WHAT IS EXPECTED >>
From the records below, copy out exactly the lines from the one containing "F -6.135 1.159 25.549" to the one containing "Cl -8.149 -0.425 34.239", both included. Add nothing else.

──────

Relaxed structures: P-3m1 MgCl2(0001) on Fm-3m SrF2(111)

9 cells of MgCl2(0001) on 7 of SrF2(111), with [1-210] along [2-31]; the film is strained by −0.4% and −0.4% in the plane and +0.1% along its normal. The learned potential PET-MAD placed the film on the substrate, for up to three pairs of terminations. DFT then relaxed up to 6 Å on each side of the interface, with the rest of the substrate held and the rest of the film rigid, and the same atoms of each slab alone.

The interface (72 Cl, 84 F, 36 Mg and 42 Sr atoms), relaxed in r2SCAN+rVV10:
234
Lattice="-2.0414 10.6073 0 -8.1655 -7.0715 0 0 0 56" pbc="T T F"
F -6.12 -3.534 7.331
F -8.161 0.002 7.331
F -4.078 0.002 7.331
F -10.203 3.538 7.331
F -6.12 3.538 7.331
F -2.037 3.538 7.331
F -4.078 7.074 7.331
Sr -8.164 -2.358 8.147
Sr -4.081 -2.358 8.147
Sr -6.122 1.178 8.147
Sr -2.039 1.178 8.147
Sr -8.164 4.714 8.147
Sr -4.081 4.714 8.147
Sr -2.039 8.249 8.147
F -8.162 -4.715 8.985
F -6.12 -1.179 8.985
F -2.038 -1.179 8.985
F -8.162 2.357 8.985
F -4.079 2.357 8.985
F -6.12 5.893 8.985
F -2.038 5.893 8.985
F -8.164 -2.356 10.623
F -4.081 -2.356 10.623
F -6.123 1.18 10.623
F -2.04 1.18 10.623
F -8.164 4.716 10.623
F -4.081 4.716 10.623
F -2.04 8.252 10.623
Sr -8.168 -4.714 11.463
Sr -6.126 -1.178 11.463
Sr -2.043 -1.178 11.463
Sr -8.168 2.357 11.463
Sr -4.085 2.357 11.463
Sr -6.126 5.893 11.463
Sr -2.043 5.893 11.463
F -6.124 -3.536 12.299
F -8.165 0 12.299
F -4.083 0 12.299
F 0 0 12.299
F -6.124 3.536 12.299
F -2.041 3.536 12.299
F -4.083 7.072 12.299
F -8.165 -4.714 13.966
F -6.124 -1.179 13.966
F -2.041 -1.179 13.966
F -8.165 2.357 13.966
F -4.083 2.357 13.966
F -6.124 5.893 13.966
F -2.041 5.893 13.966
Sr -6.124 -3.536 14.8
Sr -8.165 0 14.8
Sr -4.083 0 14.8
Sr 0 0 14.8
Sr -6.124 3.536 14.8
Sr -2.041 3.536 14.8
Sr -4.083 7.072 14.8
F -8.165 -2.357 15.633
F -4.083 -2.357 15.633
F -6.124 1.179 15.633
F -2.041 1.179 15.633
F -8.165 4.714 15.633
F -4.083 4.714 15.633
F -2.041 8.25 15.633
F -6.124 -3.536 17.3
F -8.165 0 17.3
F -4.083 0 17.3
F 0 0 17.3
F -6.124 3.536 17.3
F -2.041 3.536 17.3
F -4.083 7.072 17.3
Sr -8.165 -2.357 18.133
Sr -4.083 -2.357 18.133
Sr -6.124 1.179 18.133
Sr -2.041 1.179 18.133
Sr -8.165 4.714 18.133
Sr -4.083 4.714 18.133
Sr -2.041 8.25 18.133
F -8.165 -4.714 18.966
F -6.124 -1.179 18.966
F -2.041 -1.179 18.966
F -8.165 2.357 18.966
F -4.083 2.357 18.966
F -6.124 5.893 18.966
F -2.041 5.893 18.966
F -8.165 -2.357 20.633
F -4.083 -2.357 20.633
F -6.124 1.179 20.633
F -2.041 1.179 20.633
F -8.165 4.714 20.633
F -4.083 4.714 20.633
F -2.041 8.25 20.633
Sr -8.165 -4.714 21.469
Sr -6.126 -1.181 21.467
Sr -2.04 -1.18 21.467
Sr -8.165 2.357 21.468
Sr -4.084 2.359 21.468
Sr -6.125 5.893 21.47
Sr -2.042 5.894 21.467
F -8.164 -7.07 22.305
F -6.124 -3.537 22.307
F -8.166 0 22.307
F -4.083 -0.001 22.302
F -6.126 3.536 22.306
F -2.042 3.537 22.306
F -4.083 7.07 22.306
F -8.158 -4.708 23.939
F -6.126 -1.19 23.938
F -2.034 -1.183 23.938
F -8.166 2.363 23.939
F -4.095 2.362 23.938
F -6.128 5.887 23.939
F -2.044 5.894 23.939
Sr -6.126 -3.54 24.788
Sr -8.168 -0.005 24.787
Sr -4.086 -0.006 24.765
Sr -10.199 3.538 24.779
Sr -6.13 3.536 24.785
Sr -2.046 3.544 24.779
Sr -4.078 7.07 24.785
F -6.135 1.159 25.549
F -2.045 1.19 25.508
F -8.173 -2.357 25.584
F -4.068 -2.371 25.551
F -8.165 4.721 25.598
F -4.097 4.716 25.574
F -2.026 8.256 25.575
Cl -7.467 -3.966 28.362
Cl -4.757 -1.561 28.416
Cl -8.146 -0.407 28.352
Cl -5.397 1.946 28.413
Cl -8.852 3.094 28.364
Cl -2.673 4.266 28.378
Cl -6.1 5.472 28.35
Cl -3.416 7.82 28.379
Cl -2.034 0.734 28.455
Mg -6.791 -1.991 29.749
Mg -7.466 1.549 29.746
Mg -8.148 5.071 29.715
Mg -2.025 6.252 29.734
Mg -4.067 0.369 29.839
Mg -1.333 2.709 29.788
Mg -4.737 3.903 29.756
Mg -5.44 7.435 29.756
Mg -2.712 9.779 29.791
Cl -8.123 -5.927 31.142
Cl -5.434 -3.576 31.116
Cl -8.82 -2.376 31.125
Cl -9.509 1.132 31.125
Cl -6.796 3.516 31.116
Cl -4.061 5.858 31.121
Cl -2.708 -1.234 31.174
Cl -6.136 -0.023 31.152
Cl -3.378 2.349 31.173
Cl -7.469 -3.961 34.239
Cl -4.747 -1.604 34.239
Cl -8.149 -0.425 34.239
Cl -2.025 0.754 34.239
Cl -5.427 1.932 34.239
Cl -8.83 3.111 34.239
Cl -2.705 4.289 34.239
Cl -6.108 5.468 34.239
Cl -3.386 7.825 34.239
Mg -6.788 -1.997 35.61
Mg -4.066 0.361 35.61
Mg -7.468 1.539 35.61
Mg -1.344 2.718 35.61
Mg -4.746 3.896 35.61
Mg -8.149 5.075 35.61
Mg -2.025 6.253 35.61
Mg -5.427 7.432 35.61
Mg -2.705 9.789 35.61
Cl -8.148 -5.926 36.98
Cl -5.426 -3.568 36.98
Cl -8.829 -2.39 36.98
Cl -2.704 -1.211 36.98
Cl -6.107 -0.033 36.98
Cl -9.509 1.146 36.98
Cl -3.385 2.325 36.98
Cl -6.787 3.503 36.98
Cl -4.066 5.86 36.98
Cl -7.469 -3.961 40.091
Cl -4.747 -1.604 40.091
Cl -8.149 -0.425 40.091
Cl -2.025 0.754 40.091
Cl -5.427 1.932 40.091
Cl -8.83 3.111 40.091
Cl -2.705 4.289 40.091
Cl -6.108 5.468 40.091
Cl -3.386 7.825 40.091
Mg -6.788 -1.997 41.462
Mg -4.066 0.361 41.462
Mg -7.468 1.539 41.462
Mg -1.344 2.718 41.462
Mg -4.746 3.896 41.462
Mg -8.149 5.075 41.462
Mg -2.025 6.253 41.462
Mg -5.427 7.432 41.462
Mg -2.705 9.789 41.462
Cl -8.148 -5.926 42.833
Cl -5.426 -3.568 42.833
Cl -8.829 -2.39 42.833
Cl -2.704 -1.211 42.833
Cl -6.107 -0.033 42.833
Cl -9.509 1.146 42.833
Cl -3.385 2.325 42.833
Cl -6.787 3.503 42.833
Cl -4.066 5.86 42.833
Cl -7.469 -3.967 45.928
Cl -4.747 -1.61 45.928
Cl -8.149 -0.431 45.928
Cl -2.025 0.747 45.928
Cl -5.427 1.926 45.928
Cl -8.83 3.104 45.928
Cl -2.706 4.283 45.928
Cl -6.108 5.462 45.928
Cl -3.386 7.819 45.928
Mg -6.789 -2.004 47.297
Mg -4.067 0.353 47.297
Mg -7.469 1.531 47.297
Mg -1.345 2.71 47.297
Mg -4.747 3.889 47.297
Mg -8.15 5.067 47.297
Mg -2.026 6.246 47.297
Mg -5.428 7.424 47.297
Mg -2.706 9.781 47.297
Cl -8.148 -5.931 48.68
Cl -5.427 -3.573 48.68
Cl -8.829 -2.395 48.68
Cl -2.705 -1.216 48.68
Cl -6.107 -0.038 48.68
Cl -9.509 1.141 48.68
Cl -3.385 2.32 48.68
Cl -6.787 3.498 48.68
Cl -4.066 5.855 48.68

The strained slab of P-3m1 MgCl2(0001) alone (72 Cl and 36 Mg atoms), relaxed in r2SCAN+rVV10:
108
Lattice="-2.0414 10.6073 0 -8.1655 -7.0715 0 0 0 33.6" pbc="T T F"
Cl -7.472 -3.96 6.665
Cl -4.75 -1.603 6.667
Cl -8.152 -0.426 6.665
Cl -2.028 0.754 6.666
Cl -5.43 1.934 6.663
Cl -8.832 3.111 6.664
Cl -2.707 4.288 6.665
Cl -6.111 5.468 6.664
Cl -3.389 7.825 6.665
Mg -6.793 -1.994 8.047
Mg -4.072 0.364 8.046
Mg -7.473 1.541 8.045
Mg -1.348 2.72 8.047
Mg -4.751 3.899 8.045
Mg -8.154 5.077 8.046
Mg -2.03 6.256 8.047
Mg -5.432 7.434 8.045
Mg -2.71 9.792 8.046
Cl -8.151 -5.924 9.416
Cl -5.43 -3.567 9.416
Cl -8.833 -2.387 9.416
Cl -2.71 -1.208 9.413
Cl -6.111 -0.03 9.416
Cl -9.513 1.147 9.415
Cl -3.388 2.327 9.416
Cl -6.791 3.505 9.415
Cl -4.071 5.863 9.416
Cl -7.464 -3.963 12.496
Cl -4.742 -1.606 12.496
Cl -8.145 -0.427 12.496
Cl -2.021 0.751 12.496
Cl -5.423 1.93 12.496
Cl -8.825 3.109 12.496
Cl -2.701 4.287 12.496
Cl -6.103 5.466 12.496
Cl -3.382 7.823 12.496
Mg -6.783 -1.999 13.867
Mg -4.061 0.358 13.867
Mg -7.464 1.537 13.867
Mg -1.34 2.716 13.867
Mg -4.742 3.894 13.867
Mg -8.144 5.073 13.867
Mg -2.02 6.251 13.867
Mg -5.422 7.43 13.867
Mg -2.701 9.787 13.867
Cl -8.144 -5.928 15.237
Cl -5.422 -3.57 15.237
Cl -8.824 -2.392 15.237
Cl -2.7 -1.213 15.237
Cl -6.102 -0.035 15.237
Cl -9.505 1.144 15.237
Cl -3.381 2.322 15.237
Cl -6.783 3.501 15.237
Cl -4.061 5.858 15.237
Cl -7.464 -3.963 18.348
Cl -4.742 -1.606 18.348
Cl -8.145 -0.427 18.348
Cl -2.021 0.751 18.348
Cl -5.423 1.93 18.348
Cl -8.825 3.109 18.348
Cl -2.701 4.287 18.348
Cl -6.103 5.466 18.348
Cl -3.382 7.823 18.348
Mg -6.783 -1.999 19.719
Mg -4.061 0.358 19.719
Mg -7.464 1.537 19.719
Mg -1.34 2.716 19.719
Mg -4.742 3.894 19.719
Mg -8.144 5.073 19.719
Mg -2.02 6.251 19.719
Mg -5.422 7.43 19.719
Mg -2.701 9.787 19.719
Cl -8.144 -5.928 21.089
Cl -5.422 -3.57 21.089
Cl -8.824 -2.392 21.089
Cl -2.7 -1.213 21.089
Cl -6.102 -0.035 21.089
Cl -9.505 1.144 21.089
Cl -3.381 2.322 21.089
Cl -6.783 3.501 21.089
Cl -4.061 5.858 21.089
Cl -7.464 -3.969 24.184
Cl -4.743 -1.612 24.184
Cl -8.145 -0.433 24.184
Cl -2.021 0.745 24.184
Cl -5.423 1.924 24.184
Cl -8.825 3.102 24.184
Cl -2.701 4.281 24.184
Cl -6.104 5.459 24.184
Cl -3.382 7.817 24.184
Mg -6.784 -2.006 25.554
Mg -4.062 0.351 25.554
Mg -7.465 1.529 25.554
Mg -1.341 2.708 25.554
Mg -4.743 3.886 25.554
Mg -8.145 5.065 25.554
Mg -2.021 6.244 25.554
Mg -5.423 7.422 25.554
Mg -2.701 9.779 25.554
Cl -8.144 -5.933 26.937
Cl -5.422 -3.575 26.937
Cl -8.825 -2.397 26.937
Cl -2.7 -1.218 26.937
Cl -6.103 -0.04 26.937
Cl -9.505 1.139 26.937
Cl -3.381 2.318 26.937
Cl -6.783 3.496 26.937
Cl -4.061 5.853 26.937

──────

ANSWER TO THIS EXERCISE >>
F -6.135 1.159 25.549
F -2.045 1.19 25.508
F -8.173 -2.357 25.584
F -4.068 -2.371 25.551
F -8.165 4.721 25.598
F -4.097 4.716 25.574
F -2.026 8.256 25.575
Cl -7.467 -3.966 28.362
Cl -4.757 -1.561 28.416
Cl -8.146 -0.407 28.352
Cl -5.397 1.946 28.413
Cl -8.852 3.094 28.364
Cl -2.673 4.266 28.378
Cl -6.1 5.472 28.35
Cl -3.416 7.82 28.379
Cl -2.034 0.734 28.455
Mg -6.791 -1.991 29.749
Mg -7.466 1.549 29.746
Mg -8.148 5.071 29.715
Mg -2.025 6.252 29.734
Mg -4.067 0.369 29.839
Mg -1.333 2.709 29.788
Mg -4.737 3.903 29.756
Mg -5.44 7.435 29.756
Mg -2.712 9.779 29.791
Cl -8.123 -5.927 31.142
Cl -5.434 -3.576 31.116
Cl -8.82 -2.376 31.125
Cl -9.509 1.132 31.125
Cl -6.796 3.516 31.116
Cl -4.061 5.858 31.121
Cl -2.708 -1.234 31.174
Cl -6.136 -0.023 31.152
Cl -3.378 2.349 31.173
Cl -7.469 -3.961 34.239
Cl -4.747 -1.604 34.239
Cl -8.149 -0.425 34.239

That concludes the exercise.